Return precisely the opening lines of the listing below, ending with the line that contains "Crystal, Case, Functional, Remark, Result".

• Data shown
== Segment start ==
Computed values

Crystal, Case, Functional, Remark, Result
Ga–N bond cleavage in Ga(OH)₂(H₂O)-NHGa(OH)₂(H₂O) (GaN cluster model) by HO₂⁻ in aqueous solution with the anion's O–O bond left intact, "3 further explicit waters, etchant at 1 mol/L, a path on which the metal first binds the new group", PBE0-D3(BJ)/SMD//B3LYP-D4, "this method missed its lab check; includes the metal's uptake of water; the metal may hold too few waters; forms with a further bridge, which can be much lower, were left out", "ΔG_RC relative to isolated reactants (T = 25 °C) -56.6 kJ/mol; ΔG_TS1 referenced to the separate reactants (Ga–O bond making and H transfer, T = 25 °C) -13.7 kJ/mol; Gibbs free energy change from the separated reactants to the bond-intact intermediate bearing a new non-water ligand on the metal center at 25 °C -48.0 kJ/mol; ΔG‡(TS2) with respect to the separated reactants for Ga–N bond scission at 25 °C 20.8 kJ/mol; relative Gibbs energy of the post-reaction complex (25 °C, separated reactants as zero) -57.2 kJ/mol"
"Si-F scission by OH⁻ (aq., Si(SiH₃)₃-F cluster for post-halogen-etch Si)", "4 further explicit waters, etchant at 1 mol/L, associative path", ωB97M-V/C-PCM//B3LYP-D4, this method missed its lab check, "ΔG_RC relative to isolated reactants (T = 25 °C) 16.2 kJ/mol; relative Gibbs energy of the intermediate adduct (25 °C, separated reactants taken as zero) -23.2 kJ/mol; ΔG‡(TS2) with respect to the separated reactants for Si–F bond scission at 25 °C -5.7 kJ/mol; relative Gibbs energy of the post-reaction complex (25 °C, separated reactants as zero) -30.3 kJ/mol"
oxidation of the Ge–H bond in the Ge cluster model GeH(GeH₃)₂-H by H₂O₂ in aqueous solution, "4 further explicit waters, etchant at 1 mol/L, one-step oxidation", PBE0-D3(BJ)/SMD//B3LYP-D4, this method missed its lab check, "ΔG_RC relative to isolated reactants (T = 25 °C) 24.4 kJ/mol; free energy of activation relative to isolated reactants at 25 °C for germanium–oxygen and hydrogen–oxygen bond formation with germanium–hydrogen and oxygen–oxygen bond cleavage and transfer of 3 H 124.7 kJ/mol; relative Gibbs energy of the post-reaction complex (25 °C, separated reactants as zero) -336.2 kJ/mol"
Ge–H bond oxidation in GeH₂(GeH₃)-H (germanium cluster model) by aqueous peracetic acid (PAA), "3 further explicit waters, etchant at 1 mol/L, one-step oxidation", PBE0-D3(BJ)/SMD//B3LYP-D4, this method missed its lab check, "ΔG_RC relative to isolated reactants (T = 25 °C) 21.7 kJ/mol; free energy of activation relative to isolated reactants at 25 °C for germanium–oxygen and hydrogen–oxygen bond formation with germanium–hydrogen and oxygen–oxygen bond cleavage and transfer of 2 H 100.4 kJ/mol; relative Gibbs energy of the post-reaction complex (25 °C, separated reactants as zero) -338.6 kJ/mol"
"aqueous cleavage of the Zn-O bond of Zn(OH)(H2O)2-OSn(OH)3 (a cluster model of an oxide of In, Ga, Zn or Sn, such as IGZO or ITO) by F⁻", "3 further explicit waters, etchant at 1 mol/L, a path on which the metal first binds the new group", ωB97M-V/SMD//B3LYP-D4, "this method missed its lab check; includes the metal's uptake of water; the metal may hold too few waters; forms with a further bridge, which can be much lower, were left out", "ΔG_RC relative to isolated reactants (T = 25 °C) -64.4 kJ/mol; ΔG‡(TS1) vs. separated reactants (Zn–F formation, 25 °C) -42.6 kJ/mol; Gibbs free energy change from the separated reactants to the bond-intact intermediate bearing a new non-water ligand on the metal center at 25 °C -97.7 kJ/mol; ΔG‡(TS2) with respect to the separated reactants for Zn–O bond scission at 25 °C -59.2 kJ/mol; relative Gibbs energy of the post-reaction complex (25 °C, separated reactants as zero) -76.2 kJ/mol"
reaction of ZrF₃-NHZr(OH)₃ (a model cluster for the oxidized zirconium nitride surface) with H₂O₂ in water that breaks the Zr–N bond without O–O cleavage, "3 further explicit waters, etchant at 1 mol/L, a path on which the metal first binds the new group", r²SCAN-D4/SMD//B3LYP-D4, "this method missed its lab check; includes the metal's uptake of water; the metal may hold too few waters; forms with a further bridge, which can be much lower, were left out", "ΔG_RC relative to isolated reactants (T = 25 °C) -155.4 kJ/mol; ΔG‡(TS1) vs. separated reactants (Zr–O formation, 25 °C) -126.0 kJ/mol; Gibbs free energy of the first intermediate (bond intact, new non-water ligand on the metal) relative to the separated reactants at 25 °C -146.9 kJ/mol; Gibbs energy of the 2nd intermediate with respect to the infinitely separated reactants at 25 °C (bond retained, new group other than water coordinated to the metal) -172.2 kJ/mol; Gibbs energy of the third transition state relative to the separated reactants (Zr-O forms and Zr-N breaks, 25 °C) -126.4 kJ/mol; relative Gibbs energy of the post-reaction complex (25 °C, separated reactants as zero) -213.5 kJ/mol"
aqueous oxidation of the Si-Si bond of Si(SiH3)(SnH3)(OH)-SiH3 (a cluster model of SiGeSn) by peracetic acid, "3 further explicit waters, etchant at 1 mol/L, multistep oxidation", r²SCAN-D4/SMD//B3LYP-D4, this method missed its lab check, "ΔG_RC relative to isolated reactants (T = 25 °C) 19.2 kJ/mol; Gibbs free energy of the first transition state (Si-O bond formation and 2 H transfers) relative to the separated reactants at 25 °C 56.8 kJ/mol; relative Gibbs energy of the intermediate adduct (25 °C, separated reactants taken as zero) 48.7 kJ/mol; Gibbs free energy change from the free reactants to the second transition state (Si–O bond forms as the Si–Si and O–O bonds break, with 2 hydrogen transfers) at 25 °C 40.5 kJ/mol; relative Gibbs energy of the post-reaction complex (25 °C, separated reactants as zero) -488.5 kJ/mol"
Ge–H bond oxidation in GeH(GeH₃)₂-H (Ge cluster model) by aqueous HO₂⁻, "3 further explicit waters, etchant at 1 mol/L, one-step oxidation", LC-ωPBE-D3(BJ)/SMD//B3LYP-D4, this method missed its lab check, "ΔG_RC relative to isolated reactants (T = 25 °C) 17.8 kJ/mol; ΔG(separated reactants → TS, 25 °C) for concerted formation of Ge–O and H–O and cleavage of Ge–H and O–O 157.7 kJ/mol; relative Gibbs energy of the post-reaction complex (25 °C, separated reactants as zero) -334.3 kJ/mol"
breaking of the Si-N bond of the SiN_x model cluster Si(NH₂)F₂-NH₂ by the HF/H₃O⁺ pair in water, "3 further explicit waters, etchant at 1 mol/L, its parts already together, associative path", r²SCAN-D4/SMD//B3LYP-D4, this method missed its lab check, "ΔG_RC relative to isolated reactants (T = 25 °C) 11.1 kJ/mol; ΔG for forming the first intermediate, an adduct, from the separate reactants at 25 °C -59.2 kJ/mol; free energy of intermediate 2 (an adduct) with respect to the isolated reactants at 25 °C -62.4 kJ/mol; free energy of adduct intermediate IM3 with respect to the isolated reactants at 25 °C -88.3 kJ/mol; ΔG(isolated reactants → TS3) at 25 °C with the Si-O bond forming in TS3 -79.8 kJ/mol; free energy of the adduct INT4 relative to the isolated reactants at 25 °C -140.3 kJ/mol"
"SiH(SiH₃)₂-H + HCl (Si-H cleavage in water, Si cluster model)", "3 further explicit waters, etchant at 1 mol/L, its parts already together, direct path with no adduct", ωB97M-V/SMD//B3LYP-D4, this method missed its lab check, "ΔG_RC relative to isolated reactants (T = 25 °C) 29.6 kJ/mol; relative Gibbs free energy of the TS for Si–Cl formation, Si–H cleavage and 2 H transfers at 25 °C (separated reactants = 0) 106.0 kJ/mol; relative Gibbs energy of the post-reaction complex (25 °C, separated reactants as zero) -18.2 kJ/mol"
aqueous-phase HF₂⁻ attack cleaving the Si–O linkage of a SiF₃-OAs(OH)₂ cluster representing arsenic-doped oxide, "3 further explicit waters, etchant at 1 mol/L, associative path", LC-ωPBE-D3(BJ)/SMD//B3LYP-D4, this method missed its lab check, "ΔG_RC relative to isolated reactants (T = 25 °C) 20.9 kJ/mol; ΔG_TS1 referenced to the separate reactants (Si–O bond making and H transfer, T = 25 °C) 25.5 kJ/mol; ΔG for forming the first intermediate, an adduct, from the separate reactants at 25 °C 7.9 kJ/mol; ΔG‡ of TS2 (Si–F bond making with H transfer, 25 °C) measured from the separated reactants 31.6 kJ/mol; free energy of intermediate 2 (an adduct) with respect to the isolated reactants at 25 °C -15.7 kJ/mol; Gibbs free energy change from the isolated reactants to transition state 3 (silicon–oxygen bond scission) at 25 °C 6.5 kJ/mol"
the aqueous cleavage of the Si-C bond of Si(OH)F2-CH2SiH3 (a cluster model of SiC or SiCO) by HF, "3 further explicit waters, etchant at 1 mol/L, associative path", LC-ωPBE-D3(BJ)/SMD//B3LYP-D4, this method missed its lab check, "ΔG_RC relative to isolated reactants (T = 25 °C) 20.0 kJ/mol; Gibbs free energy of the first transition state (Si-F bond formation and 2 H transfers) relative to the separated reactants at 25 °C 51.4 kJ/mol; relative Gibbs energy of the intermediate adduct (25 °C, separated reactants taken as zero) 24.4 kJ/mol; ΔG_TS2 relative to the free reactants (Si-C breaking with H transfer, T = 25 °C) 147.6 kJ/mol; relative Gibbs energy of the post-reaction complex (25 °C, separated reactants as zero) -50.8 kJ/mol"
== Segment end ==
• Result of the exercise
Computed values

Crystal, Case, Functional, Remark, Result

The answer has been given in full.